▶ Work item
How many lines below hold "path"? Answer with only the number.

▶ Data shown
NdZrH4 in P4/mmm / phonons alone in r²SCAN, at 300 K / electronic mean free path ℓ at T = 300 K calculated with r²SCAN: 11.9 nm
Mo3Nb4Ti in Pmmm / phonons alone in r²SCAN, at 300 K / electronic mean free path ℓ at T = 300 K calculated with r²SCAN: 5.1 nm
BaRh2Ga2 in I4/mmm / phonons alone in r²SCAN, at 300 K / electronic mean free path ℓ at T = 300 K calculated with r²SCAN: 10.0 nm
Y2Pd2Al in Immm / phonons alone in r²SCAN, at 300 K / electronic mean free path ℓ at T = 300 K calculated with r²SCAN: 5.6 nm
Ga3La2Rh4 in Cmce / phonons alone in r²SCAN, at 300 K / electronic mean free path ℓ at T = 300 K calculated with r²SCAN: 4.0 nm
N5Sc4Ta in I4/m / phonons alone in r²SCAN, at 300 K / electronic mean free path ℓ at T = 300 K calculated with r²SCAN: 7.5 nm
LiO3Sc2 in Cmmm / phonons alone in r²SCAN, at 300 K / electronic mean free path ℓ at T = 300 K calculated with r²SCAN: 7.7 nm
Li3Ni7P4 in C2/m / phonons alone in r²SCAN, at 300 K / electronic mean free path ℓ at T = 300 K calculated with r²SCAN: 6.2 nm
Computed values

[r2SCAN+U] Ca3MgMnO6 (space group R-3c), at 600 K: intragranular κ_lat along the a axis (grain size 100 nm) = 2.9 W/(m K), κL along b in a single 100 nm grain = 2.9 W/(m K), lattice contribution to the thermal conductivity along c within one grain of size 100 nm = 4.5 W/(m K)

▶ Your solution
8